Your assignment: Anywhere the string "hybrid" shows up in the listing below, copy the line it is in.

Task data:
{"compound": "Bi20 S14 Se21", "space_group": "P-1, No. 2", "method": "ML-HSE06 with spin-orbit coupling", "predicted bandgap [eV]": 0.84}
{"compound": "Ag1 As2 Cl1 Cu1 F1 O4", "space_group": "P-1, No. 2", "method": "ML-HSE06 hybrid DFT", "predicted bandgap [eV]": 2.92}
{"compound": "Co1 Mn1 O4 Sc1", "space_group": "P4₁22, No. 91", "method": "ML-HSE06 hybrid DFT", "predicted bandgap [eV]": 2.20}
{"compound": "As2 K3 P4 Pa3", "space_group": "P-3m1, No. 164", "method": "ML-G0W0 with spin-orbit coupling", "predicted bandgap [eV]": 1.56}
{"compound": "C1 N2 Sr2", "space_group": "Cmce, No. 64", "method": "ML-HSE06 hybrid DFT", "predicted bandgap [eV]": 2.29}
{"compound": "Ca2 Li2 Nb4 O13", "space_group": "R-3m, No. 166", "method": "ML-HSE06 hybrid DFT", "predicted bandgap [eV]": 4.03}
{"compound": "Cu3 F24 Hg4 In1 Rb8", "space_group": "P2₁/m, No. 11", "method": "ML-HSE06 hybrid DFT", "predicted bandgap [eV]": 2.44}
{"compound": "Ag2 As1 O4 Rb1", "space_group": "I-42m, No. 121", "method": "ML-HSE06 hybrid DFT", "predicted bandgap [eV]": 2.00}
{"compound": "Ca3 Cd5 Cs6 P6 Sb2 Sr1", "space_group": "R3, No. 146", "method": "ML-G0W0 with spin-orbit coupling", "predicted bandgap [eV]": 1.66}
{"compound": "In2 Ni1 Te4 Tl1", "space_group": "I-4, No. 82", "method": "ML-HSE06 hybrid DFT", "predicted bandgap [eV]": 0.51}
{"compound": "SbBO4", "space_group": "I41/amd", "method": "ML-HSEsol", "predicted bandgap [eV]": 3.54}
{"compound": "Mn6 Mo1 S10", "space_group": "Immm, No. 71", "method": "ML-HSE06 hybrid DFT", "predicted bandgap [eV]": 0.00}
---
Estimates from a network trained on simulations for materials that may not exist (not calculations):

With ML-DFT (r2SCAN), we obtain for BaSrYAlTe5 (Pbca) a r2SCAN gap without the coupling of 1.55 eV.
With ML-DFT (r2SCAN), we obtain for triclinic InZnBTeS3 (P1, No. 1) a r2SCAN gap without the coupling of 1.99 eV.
--
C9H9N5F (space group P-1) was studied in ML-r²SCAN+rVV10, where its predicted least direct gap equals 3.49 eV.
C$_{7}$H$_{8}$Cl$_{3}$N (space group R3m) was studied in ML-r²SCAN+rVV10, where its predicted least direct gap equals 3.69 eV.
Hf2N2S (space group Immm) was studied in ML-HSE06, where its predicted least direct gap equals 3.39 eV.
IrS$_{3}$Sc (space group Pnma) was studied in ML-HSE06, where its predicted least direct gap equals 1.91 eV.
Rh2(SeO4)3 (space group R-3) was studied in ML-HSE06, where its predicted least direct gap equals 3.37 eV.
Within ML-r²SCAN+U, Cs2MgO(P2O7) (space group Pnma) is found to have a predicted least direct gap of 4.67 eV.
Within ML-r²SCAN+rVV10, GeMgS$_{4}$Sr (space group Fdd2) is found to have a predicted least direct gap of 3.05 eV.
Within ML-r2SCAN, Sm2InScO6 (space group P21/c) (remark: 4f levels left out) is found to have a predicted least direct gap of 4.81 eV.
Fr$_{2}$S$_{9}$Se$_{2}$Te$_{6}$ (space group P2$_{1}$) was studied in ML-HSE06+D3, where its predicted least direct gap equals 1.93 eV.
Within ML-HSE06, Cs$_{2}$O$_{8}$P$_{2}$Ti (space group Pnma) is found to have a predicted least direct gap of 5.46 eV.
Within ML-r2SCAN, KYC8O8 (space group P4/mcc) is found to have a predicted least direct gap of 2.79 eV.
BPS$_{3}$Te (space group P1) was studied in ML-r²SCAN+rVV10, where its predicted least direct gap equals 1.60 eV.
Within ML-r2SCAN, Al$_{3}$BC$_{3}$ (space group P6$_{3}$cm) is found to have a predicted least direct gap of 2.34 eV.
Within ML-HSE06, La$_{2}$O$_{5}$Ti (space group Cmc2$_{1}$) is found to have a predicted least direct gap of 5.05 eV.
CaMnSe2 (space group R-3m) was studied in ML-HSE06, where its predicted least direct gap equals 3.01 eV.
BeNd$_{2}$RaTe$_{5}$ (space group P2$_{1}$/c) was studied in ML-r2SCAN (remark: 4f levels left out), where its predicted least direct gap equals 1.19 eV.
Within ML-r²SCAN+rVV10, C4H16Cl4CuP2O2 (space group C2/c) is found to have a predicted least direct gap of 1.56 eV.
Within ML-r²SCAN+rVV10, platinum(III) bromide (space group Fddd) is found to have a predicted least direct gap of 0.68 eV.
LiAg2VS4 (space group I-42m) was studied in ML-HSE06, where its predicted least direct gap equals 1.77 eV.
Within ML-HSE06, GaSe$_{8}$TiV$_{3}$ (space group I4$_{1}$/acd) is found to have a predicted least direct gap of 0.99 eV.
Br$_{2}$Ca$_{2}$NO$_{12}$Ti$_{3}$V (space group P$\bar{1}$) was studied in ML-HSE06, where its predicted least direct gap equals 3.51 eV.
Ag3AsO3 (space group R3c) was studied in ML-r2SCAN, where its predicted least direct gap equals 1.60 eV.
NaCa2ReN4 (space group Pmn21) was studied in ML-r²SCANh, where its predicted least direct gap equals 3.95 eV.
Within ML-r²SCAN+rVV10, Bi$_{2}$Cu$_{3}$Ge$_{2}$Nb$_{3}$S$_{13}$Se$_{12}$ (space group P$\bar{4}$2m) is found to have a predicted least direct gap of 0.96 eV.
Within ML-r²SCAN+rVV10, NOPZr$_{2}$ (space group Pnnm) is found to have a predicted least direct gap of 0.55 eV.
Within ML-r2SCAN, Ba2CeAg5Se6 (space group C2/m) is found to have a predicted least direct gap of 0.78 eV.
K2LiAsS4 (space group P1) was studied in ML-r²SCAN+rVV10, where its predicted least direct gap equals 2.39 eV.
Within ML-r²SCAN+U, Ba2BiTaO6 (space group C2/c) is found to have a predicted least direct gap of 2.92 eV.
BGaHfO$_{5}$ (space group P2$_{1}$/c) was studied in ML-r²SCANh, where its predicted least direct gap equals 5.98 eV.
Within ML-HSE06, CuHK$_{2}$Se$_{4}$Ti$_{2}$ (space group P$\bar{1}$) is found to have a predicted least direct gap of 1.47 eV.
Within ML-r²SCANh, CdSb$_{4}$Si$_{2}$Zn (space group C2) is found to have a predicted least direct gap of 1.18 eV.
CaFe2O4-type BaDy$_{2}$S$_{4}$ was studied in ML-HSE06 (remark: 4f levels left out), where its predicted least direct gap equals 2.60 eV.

Problem solution:
{"compound": "Ag1 As2 Cl1 Cu1 F1 O4", "space_group": "P-1, No. 2", "method": "ML-HSE06 hybrid DFT", "predicted bandgap [eV]": 2.92}
{"compound": "Co1 Mn1 O4 Sc1", "space_group": "P4₁22, No. 91", "method": "ML-HSE06 hybrid DFT", "predicted bandgap [eV]": 2.20}
{"compound": "C1 N2 Sr2", "space_group": "Cmce, No. 64", "method": "ML-HSE06 hybrid DFT", "predicted bandgap [eV]": 2.29}
{"compound": "Ca2 Li2 Nb4 O13", "space_group": "R-3m, No. 166", "method": "ML-HSE06 hybrid DFT", "predicted bandgap [eV]": 4.03}
{"compound": "Cu3 F24 Hg4 In1 Rb8", "space_group": "P2₁/m, No. 11", "method": "ML-HSE06 hybrid DFT", "predicted bandgap [eV]": 2.44}
{"compound": "Ag2 As1 O4 Rb1", "space_group": "I-42m, No. 121", "method": "ML-HSE06 hybrid DFT", "predicted bandgap [eV]": 2.00}
{"compound": "In2 Ni1 Te4 Tl1", "space_group": "I-4, No. 82", "method": "ML-HSE06 hybrid DFT", "predicted bandgap [eV]": 0.51}
{"compound": "Mn6 Mo1 S10", "space_group": "Immm, No. 71", "method": "ML-HSE06 hybrid DFT", "predicted bandgap [eV]": 0.00}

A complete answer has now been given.